Assignment
Needed from the data below: every line from the one with "average nearest-neighbour interatomic distance: 2.182" up to and including the one with "mean distance between the ruthenium", repeated exactly and with nothing else.

[Stored records]
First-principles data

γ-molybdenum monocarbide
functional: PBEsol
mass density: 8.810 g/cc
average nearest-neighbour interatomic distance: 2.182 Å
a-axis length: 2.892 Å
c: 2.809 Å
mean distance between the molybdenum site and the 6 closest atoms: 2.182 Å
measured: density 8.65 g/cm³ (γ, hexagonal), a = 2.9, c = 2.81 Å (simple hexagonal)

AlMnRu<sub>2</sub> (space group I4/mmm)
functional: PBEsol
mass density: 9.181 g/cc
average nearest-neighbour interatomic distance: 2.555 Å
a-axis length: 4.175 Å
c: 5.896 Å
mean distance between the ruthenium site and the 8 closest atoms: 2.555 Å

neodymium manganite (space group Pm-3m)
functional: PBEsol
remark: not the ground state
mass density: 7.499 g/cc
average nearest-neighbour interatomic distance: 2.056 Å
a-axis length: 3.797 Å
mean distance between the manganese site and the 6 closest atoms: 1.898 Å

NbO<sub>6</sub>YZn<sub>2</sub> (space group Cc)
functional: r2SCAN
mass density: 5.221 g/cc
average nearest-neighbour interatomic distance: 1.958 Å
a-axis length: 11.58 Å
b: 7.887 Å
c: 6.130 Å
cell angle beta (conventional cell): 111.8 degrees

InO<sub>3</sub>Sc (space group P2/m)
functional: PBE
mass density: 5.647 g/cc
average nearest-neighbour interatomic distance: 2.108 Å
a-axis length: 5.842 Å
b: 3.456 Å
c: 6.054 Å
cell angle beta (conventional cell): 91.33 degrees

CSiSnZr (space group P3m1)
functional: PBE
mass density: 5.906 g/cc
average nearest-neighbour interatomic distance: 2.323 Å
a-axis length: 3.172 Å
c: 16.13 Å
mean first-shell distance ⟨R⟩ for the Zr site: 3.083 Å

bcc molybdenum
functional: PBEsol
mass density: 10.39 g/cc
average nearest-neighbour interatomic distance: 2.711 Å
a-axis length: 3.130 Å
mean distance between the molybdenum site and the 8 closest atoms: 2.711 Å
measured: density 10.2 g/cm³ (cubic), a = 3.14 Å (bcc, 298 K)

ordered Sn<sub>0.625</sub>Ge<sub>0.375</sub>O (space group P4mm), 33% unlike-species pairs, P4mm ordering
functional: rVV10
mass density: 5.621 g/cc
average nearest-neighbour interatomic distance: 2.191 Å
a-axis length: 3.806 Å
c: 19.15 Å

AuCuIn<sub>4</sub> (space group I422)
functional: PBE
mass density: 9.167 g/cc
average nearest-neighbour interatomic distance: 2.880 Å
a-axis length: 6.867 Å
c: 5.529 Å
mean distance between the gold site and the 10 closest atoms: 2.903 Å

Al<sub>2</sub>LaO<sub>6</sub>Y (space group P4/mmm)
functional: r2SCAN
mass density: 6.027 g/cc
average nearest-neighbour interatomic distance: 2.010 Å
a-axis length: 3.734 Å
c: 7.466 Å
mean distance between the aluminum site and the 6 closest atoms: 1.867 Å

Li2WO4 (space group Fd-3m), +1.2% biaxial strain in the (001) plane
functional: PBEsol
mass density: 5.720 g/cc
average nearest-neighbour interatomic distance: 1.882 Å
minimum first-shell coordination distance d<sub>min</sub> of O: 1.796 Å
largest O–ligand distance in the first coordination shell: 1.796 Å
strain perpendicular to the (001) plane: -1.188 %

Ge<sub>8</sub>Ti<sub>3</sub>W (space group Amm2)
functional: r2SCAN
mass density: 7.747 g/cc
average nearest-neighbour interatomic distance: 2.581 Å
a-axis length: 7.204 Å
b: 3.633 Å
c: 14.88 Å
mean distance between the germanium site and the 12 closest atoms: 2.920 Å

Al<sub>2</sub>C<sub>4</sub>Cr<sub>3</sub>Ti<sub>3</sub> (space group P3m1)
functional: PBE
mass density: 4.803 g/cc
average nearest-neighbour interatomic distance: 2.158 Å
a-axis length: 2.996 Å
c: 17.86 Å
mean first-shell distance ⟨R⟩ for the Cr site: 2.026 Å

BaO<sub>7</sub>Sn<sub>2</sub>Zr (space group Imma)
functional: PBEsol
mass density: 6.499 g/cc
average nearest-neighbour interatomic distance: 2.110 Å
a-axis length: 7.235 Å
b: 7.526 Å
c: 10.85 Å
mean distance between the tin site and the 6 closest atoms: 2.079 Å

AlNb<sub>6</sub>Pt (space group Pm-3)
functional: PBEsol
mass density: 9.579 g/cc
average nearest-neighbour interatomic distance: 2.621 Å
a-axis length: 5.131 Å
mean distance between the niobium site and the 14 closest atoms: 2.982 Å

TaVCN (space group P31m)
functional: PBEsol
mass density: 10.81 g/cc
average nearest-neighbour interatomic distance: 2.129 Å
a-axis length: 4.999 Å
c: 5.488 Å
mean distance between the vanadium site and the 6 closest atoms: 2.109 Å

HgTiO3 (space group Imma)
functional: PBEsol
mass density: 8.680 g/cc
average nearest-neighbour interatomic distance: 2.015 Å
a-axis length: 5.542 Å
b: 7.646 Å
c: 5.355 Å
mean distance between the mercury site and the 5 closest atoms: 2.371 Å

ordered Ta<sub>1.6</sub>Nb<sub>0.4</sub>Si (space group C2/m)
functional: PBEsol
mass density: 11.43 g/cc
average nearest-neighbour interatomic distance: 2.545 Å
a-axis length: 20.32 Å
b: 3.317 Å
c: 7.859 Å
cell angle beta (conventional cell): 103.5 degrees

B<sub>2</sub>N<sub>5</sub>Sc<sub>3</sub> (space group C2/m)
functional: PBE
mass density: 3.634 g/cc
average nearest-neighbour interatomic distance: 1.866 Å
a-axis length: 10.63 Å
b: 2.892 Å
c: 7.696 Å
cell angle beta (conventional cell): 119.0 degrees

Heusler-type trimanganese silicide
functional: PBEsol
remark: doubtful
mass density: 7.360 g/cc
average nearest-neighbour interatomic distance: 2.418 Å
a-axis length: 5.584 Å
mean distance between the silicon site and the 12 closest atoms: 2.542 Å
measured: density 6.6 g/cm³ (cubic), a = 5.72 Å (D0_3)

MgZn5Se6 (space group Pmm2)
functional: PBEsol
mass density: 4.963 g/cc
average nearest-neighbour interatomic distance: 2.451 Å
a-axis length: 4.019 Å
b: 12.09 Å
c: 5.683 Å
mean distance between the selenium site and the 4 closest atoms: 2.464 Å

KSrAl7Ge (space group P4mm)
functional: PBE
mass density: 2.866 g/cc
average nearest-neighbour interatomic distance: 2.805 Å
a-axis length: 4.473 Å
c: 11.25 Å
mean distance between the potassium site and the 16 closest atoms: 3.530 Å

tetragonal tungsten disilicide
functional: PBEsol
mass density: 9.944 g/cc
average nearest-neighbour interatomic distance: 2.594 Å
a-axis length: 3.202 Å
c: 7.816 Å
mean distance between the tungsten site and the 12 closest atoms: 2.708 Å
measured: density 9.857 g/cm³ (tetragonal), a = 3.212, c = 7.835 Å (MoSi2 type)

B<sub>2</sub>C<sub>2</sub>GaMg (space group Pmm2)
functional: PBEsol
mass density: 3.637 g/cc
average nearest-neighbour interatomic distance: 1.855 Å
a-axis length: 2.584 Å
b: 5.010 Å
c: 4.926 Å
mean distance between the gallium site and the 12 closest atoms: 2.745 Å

--

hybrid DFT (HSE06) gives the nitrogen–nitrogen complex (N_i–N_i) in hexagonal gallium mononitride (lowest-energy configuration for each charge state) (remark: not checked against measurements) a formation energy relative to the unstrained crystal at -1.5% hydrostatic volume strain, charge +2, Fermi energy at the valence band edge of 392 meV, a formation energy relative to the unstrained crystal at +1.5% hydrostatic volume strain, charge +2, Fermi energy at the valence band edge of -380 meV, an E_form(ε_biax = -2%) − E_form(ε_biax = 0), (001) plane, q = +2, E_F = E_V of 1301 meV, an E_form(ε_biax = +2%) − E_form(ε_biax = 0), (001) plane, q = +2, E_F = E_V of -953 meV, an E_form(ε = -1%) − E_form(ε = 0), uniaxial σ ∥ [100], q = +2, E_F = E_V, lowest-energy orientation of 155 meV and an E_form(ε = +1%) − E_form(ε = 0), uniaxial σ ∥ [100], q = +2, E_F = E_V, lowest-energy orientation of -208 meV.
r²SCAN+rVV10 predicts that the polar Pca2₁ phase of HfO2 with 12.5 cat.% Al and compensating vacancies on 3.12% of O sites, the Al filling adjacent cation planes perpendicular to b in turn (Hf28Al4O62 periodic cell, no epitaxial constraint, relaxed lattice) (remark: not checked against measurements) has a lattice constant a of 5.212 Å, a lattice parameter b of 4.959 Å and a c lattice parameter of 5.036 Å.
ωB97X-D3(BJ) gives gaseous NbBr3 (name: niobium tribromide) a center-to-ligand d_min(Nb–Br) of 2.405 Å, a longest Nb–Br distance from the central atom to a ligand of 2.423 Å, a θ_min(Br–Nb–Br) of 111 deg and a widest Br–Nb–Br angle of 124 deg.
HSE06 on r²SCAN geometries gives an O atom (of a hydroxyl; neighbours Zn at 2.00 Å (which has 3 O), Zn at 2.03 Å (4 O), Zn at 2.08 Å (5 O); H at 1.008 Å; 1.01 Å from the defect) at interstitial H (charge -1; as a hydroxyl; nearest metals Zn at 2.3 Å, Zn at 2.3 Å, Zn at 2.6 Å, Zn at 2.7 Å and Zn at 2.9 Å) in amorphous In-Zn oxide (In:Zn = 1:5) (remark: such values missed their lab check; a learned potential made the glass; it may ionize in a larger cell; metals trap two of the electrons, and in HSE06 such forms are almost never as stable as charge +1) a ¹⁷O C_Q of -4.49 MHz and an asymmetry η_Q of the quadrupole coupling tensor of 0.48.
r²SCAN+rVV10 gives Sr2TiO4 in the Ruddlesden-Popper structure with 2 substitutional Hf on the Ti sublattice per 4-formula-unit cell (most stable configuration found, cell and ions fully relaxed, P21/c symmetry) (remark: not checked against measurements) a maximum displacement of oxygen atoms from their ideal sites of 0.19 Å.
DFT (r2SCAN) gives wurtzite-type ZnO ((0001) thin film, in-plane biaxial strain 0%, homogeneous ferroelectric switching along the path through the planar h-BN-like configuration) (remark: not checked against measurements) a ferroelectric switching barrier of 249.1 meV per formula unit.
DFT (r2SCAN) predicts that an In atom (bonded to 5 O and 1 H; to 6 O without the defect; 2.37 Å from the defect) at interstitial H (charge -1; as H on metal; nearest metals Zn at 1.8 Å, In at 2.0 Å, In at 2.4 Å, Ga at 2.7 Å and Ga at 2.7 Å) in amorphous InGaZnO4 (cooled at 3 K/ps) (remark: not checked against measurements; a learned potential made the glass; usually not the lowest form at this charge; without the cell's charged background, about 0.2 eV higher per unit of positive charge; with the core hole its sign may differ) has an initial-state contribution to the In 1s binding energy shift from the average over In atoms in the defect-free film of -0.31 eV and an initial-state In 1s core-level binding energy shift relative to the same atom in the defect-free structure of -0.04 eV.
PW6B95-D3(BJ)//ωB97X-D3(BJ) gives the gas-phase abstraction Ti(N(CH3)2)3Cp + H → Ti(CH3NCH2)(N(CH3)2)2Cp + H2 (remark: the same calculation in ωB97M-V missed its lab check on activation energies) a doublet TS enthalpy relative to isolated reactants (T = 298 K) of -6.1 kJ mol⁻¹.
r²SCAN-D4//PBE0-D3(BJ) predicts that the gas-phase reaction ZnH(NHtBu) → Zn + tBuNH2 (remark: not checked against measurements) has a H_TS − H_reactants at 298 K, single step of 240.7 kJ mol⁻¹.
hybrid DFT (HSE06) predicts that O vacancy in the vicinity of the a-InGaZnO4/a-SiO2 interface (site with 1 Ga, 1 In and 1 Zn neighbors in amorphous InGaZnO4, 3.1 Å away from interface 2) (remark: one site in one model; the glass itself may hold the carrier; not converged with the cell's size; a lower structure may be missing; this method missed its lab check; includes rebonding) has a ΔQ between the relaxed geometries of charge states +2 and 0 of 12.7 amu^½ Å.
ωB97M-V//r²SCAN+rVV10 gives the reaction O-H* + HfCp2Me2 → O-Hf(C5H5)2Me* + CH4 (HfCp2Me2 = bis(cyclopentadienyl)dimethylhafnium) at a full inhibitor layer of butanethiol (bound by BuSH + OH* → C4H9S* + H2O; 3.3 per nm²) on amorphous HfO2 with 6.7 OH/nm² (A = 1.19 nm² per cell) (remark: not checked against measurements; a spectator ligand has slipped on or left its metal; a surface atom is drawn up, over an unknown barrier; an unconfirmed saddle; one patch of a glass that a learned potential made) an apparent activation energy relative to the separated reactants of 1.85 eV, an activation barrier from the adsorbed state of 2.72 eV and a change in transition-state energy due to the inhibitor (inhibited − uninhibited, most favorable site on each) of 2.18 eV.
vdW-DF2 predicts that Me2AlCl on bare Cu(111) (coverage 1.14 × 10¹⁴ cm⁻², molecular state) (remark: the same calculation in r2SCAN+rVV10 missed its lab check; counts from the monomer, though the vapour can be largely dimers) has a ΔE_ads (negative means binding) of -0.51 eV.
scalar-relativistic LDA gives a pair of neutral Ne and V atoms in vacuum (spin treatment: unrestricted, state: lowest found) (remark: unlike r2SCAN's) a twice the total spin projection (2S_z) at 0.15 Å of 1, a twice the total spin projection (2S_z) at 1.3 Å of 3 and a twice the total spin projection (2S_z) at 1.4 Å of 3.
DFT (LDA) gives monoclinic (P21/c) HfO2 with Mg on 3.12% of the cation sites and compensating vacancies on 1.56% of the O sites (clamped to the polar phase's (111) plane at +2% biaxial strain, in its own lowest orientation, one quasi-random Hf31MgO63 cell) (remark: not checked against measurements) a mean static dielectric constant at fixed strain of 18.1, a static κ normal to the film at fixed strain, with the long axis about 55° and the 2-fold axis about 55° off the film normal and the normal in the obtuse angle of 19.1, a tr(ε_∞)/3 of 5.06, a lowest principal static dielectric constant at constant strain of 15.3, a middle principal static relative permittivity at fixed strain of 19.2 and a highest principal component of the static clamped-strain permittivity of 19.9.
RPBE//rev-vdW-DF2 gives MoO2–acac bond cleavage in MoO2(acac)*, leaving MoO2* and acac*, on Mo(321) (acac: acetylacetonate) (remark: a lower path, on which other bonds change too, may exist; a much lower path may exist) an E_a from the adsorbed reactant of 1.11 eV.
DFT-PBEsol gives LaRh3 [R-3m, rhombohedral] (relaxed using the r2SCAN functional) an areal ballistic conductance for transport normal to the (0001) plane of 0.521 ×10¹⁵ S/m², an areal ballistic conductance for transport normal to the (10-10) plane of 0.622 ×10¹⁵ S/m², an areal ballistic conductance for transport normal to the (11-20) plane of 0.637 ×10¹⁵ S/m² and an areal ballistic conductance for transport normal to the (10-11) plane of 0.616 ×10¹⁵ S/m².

Task answer
average nearest-neighbour interatomic distance: 2.182 Å
a-axis length: 2.892 Å
c: 2.809 Å
mean distance between the molybdenum site and the 6 closest atoms: 2.182 Å
measured: density 8.65 g/cm³ (γ, hexagonal), a = 2.9, c = 2.81 Å (simple hexagonal)

AlMnRu<sub>2</sub> (space group I4/mmm)
functional: PBEsol
mass density: 9.181 g/cc
average nearest-neighbour interatomic distance: 2.555 Å
a-axis length: 4.175 Å
c: 5.896 Å
mean distance between the ruthenium site and the 8 closest atoms: 2.555 Å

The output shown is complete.